_Exercise prompt_:
Go to the line holding "hexagonal sodium antimonide" in the entries below and write out exactly every line down to and including the line holding "tetragonal FeBr$_2$ (iron(II)".

══════════

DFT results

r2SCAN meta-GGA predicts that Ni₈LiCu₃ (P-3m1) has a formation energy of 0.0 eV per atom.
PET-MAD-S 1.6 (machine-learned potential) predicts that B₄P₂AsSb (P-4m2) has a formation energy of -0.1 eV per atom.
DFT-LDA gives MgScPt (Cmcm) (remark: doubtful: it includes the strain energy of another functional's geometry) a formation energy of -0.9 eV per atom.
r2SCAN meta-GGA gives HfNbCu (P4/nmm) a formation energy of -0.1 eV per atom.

══════════

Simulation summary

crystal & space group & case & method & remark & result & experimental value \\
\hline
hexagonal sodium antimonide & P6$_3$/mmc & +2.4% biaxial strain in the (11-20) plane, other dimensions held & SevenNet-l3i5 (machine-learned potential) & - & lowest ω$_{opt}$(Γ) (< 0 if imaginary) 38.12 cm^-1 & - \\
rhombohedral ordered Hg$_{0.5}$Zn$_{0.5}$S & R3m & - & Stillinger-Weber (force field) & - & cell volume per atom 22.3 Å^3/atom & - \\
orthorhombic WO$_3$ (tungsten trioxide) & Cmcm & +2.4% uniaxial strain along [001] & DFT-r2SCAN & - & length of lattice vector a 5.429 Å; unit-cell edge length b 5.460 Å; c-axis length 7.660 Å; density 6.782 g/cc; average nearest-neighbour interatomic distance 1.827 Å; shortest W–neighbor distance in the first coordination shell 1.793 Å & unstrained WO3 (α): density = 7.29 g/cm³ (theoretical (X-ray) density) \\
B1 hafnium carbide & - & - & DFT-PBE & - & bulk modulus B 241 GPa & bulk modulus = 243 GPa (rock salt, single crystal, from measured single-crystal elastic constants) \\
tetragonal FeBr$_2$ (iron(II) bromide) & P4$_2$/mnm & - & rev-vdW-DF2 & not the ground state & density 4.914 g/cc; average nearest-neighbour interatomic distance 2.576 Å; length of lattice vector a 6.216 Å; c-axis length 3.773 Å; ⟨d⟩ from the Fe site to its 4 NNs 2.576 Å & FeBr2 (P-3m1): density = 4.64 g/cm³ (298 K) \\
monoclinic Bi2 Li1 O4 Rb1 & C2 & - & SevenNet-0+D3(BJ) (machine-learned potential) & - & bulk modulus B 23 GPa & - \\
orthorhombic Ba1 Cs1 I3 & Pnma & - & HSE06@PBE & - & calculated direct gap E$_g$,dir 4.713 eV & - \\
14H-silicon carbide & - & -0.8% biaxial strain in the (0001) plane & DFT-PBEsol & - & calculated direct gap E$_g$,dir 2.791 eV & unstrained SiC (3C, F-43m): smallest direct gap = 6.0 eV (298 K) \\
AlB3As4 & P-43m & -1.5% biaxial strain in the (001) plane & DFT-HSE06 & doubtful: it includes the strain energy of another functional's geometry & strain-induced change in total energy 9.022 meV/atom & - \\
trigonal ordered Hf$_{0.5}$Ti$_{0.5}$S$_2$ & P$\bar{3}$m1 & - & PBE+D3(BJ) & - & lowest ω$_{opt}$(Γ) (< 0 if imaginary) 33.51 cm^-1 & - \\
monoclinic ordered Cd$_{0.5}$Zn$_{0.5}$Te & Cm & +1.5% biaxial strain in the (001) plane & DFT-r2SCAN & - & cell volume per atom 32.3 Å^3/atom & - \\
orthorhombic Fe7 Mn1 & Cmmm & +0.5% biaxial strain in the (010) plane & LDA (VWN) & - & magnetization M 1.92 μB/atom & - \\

══════════

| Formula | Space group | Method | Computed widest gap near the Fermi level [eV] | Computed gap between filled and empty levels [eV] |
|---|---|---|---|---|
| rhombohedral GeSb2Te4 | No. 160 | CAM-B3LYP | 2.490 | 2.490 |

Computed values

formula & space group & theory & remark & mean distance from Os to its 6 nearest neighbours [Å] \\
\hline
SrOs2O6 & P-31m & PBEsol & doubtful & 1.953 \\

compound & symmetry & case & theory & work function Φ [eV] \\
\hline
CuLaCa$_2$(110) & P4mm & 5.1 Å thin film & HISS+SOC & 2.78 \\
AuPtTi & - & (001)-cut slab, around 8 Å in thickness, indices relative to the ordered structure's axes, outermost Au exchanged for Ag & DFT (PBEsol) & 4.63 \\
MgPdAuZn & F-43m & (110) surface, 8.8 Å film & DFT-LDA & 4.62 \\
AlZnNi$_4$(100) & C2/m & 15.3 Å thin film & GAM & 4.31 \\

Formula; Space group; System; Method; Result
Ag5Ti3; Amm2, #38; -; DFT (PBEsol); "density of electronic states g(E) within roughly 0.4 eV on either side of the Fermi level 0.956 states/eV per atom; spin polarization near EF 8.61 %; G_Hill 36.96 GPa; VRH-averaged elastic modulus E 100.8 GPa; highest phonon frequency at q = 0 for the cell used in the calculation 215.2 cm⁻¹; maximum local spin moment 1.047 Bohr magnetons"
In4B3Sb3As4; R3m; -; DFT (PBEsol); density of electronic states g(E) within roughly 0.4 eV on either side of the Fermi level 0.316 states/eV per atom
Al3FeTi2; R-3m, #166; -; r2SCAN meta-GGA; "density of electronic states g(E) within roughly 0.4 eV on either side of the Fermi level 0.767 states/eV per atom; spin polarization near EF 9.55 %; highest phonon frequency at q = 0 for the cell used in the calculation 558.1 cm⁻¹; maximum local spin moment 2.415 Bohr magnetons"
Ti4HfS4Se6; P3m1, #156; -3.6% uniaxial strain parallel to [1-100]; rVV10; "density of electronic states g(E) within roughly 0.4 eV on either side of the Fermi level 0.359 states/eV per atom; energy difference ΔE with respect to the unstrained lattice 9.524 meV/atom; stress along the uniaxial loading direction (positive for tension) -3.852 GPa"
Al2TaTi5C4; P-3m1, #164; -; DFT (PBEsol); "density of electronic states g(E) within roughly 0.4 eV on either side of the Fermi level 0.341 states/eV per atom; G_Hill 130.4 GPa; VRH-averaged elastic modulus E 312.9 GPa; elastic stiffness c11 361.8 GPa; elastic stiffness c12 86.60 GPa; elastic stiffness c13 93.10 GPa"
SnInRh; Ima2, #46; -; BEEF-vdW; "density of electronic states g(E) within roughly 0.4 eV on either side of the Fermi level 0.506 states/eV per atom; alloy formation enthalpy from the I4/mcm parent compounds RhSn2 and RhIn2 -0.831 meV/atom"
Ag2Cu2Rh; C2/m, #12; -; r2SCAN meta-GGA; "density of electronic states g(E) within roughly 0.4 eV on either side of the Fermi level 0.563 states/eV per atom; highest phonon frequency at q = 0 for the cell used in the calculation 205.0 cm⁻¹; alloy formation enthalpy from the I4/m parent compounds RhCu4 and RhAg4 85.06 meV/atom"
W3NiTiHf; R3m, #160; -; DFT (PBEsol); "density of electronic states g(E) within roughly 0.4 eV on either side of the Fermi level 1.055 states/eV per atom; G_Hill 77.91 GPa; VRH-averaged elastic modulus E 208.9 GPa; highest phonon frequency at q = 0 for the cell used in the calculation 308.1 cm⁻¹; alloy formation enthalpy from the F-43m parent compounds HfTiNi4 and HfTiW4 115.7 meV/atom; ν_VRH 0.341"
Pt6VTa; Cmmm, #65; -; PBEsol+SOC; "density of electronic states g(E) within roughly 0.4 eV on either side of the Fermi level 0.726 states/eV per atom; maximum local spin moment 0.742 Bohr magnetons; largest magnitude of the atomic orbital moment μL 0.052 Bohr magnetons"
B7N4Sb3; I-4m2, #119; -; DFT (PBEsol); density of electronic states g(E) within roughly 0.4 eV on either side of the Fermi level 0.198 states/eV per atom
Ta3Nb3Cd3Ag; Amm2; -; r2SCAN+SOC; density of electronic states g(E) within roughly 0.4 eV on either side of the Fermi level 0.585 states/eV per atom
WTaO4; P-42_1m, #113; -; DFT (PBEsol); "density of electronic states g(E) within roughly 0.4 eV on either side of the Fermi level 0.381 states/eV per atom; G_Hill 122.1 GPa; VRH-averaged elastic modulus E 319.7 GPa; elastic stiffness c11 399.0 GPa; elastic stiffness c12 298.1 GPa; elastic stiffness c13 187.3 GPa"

══════════

_Response_:
hexagonal sodium antimonide & P6$_3$/mmc & +2.4% biaxial strain in the (11-20) plane, other dimensions held & SevenNet-l3i5 (machine-learned potential) & - & lowest ω$_{opt}$(Γ) (< 0 if imaginary) 38.12 cm^-1 & - \\
rhombohedral ordered Hg$_{0.5}$Zn$_{0.5}$S & R3m & - & Stillinger-Weber (force field) & - & cell volume per atom 22.3 Å^3/atom & - \\
orthorhombic WO$_3$ (tungsten trioxide) & Cmcm & +2.4% uniaxial strain along [001] & DFT-r2SCAN & - & length of lattice vector a 5.429 Å; unit-cell edge length b 5.460 Å; c-axis length 7.660 Å; density 6.782 g/cc; average nearest-neighbour interatomic distance 1.827 Å; shortest W–neighbor distance in the first coordination shell 1.793 Å & unstrained WO3 (α): density = 7.29 g/cm³ (theoretical (X-ray) density) \\
B1 hafnium carbide & - & - & DFT-PBE & - & bulk modulus B 241 GPa & bulk modulus = 243 GPa (rock salt, single crystal, from measured single-crystal elastic constants) \\
tetragonal FeBr$_2$ (iron(II) bromide) & P4$_2$/mnm & - & rev-vdW-DF2 & not the ground state & density 4.914 g/cc; average nearest-neighbour interatomic distance 2.576 Å; length of lattice vector a 6.216 Å; c-axis length 3.773 Å; ⟨d⟩ from the Fe site to its 4 NNs 2.576 Å & FeBr2 (P-3m1): density = 4.64 g/cm³ (298 K) \\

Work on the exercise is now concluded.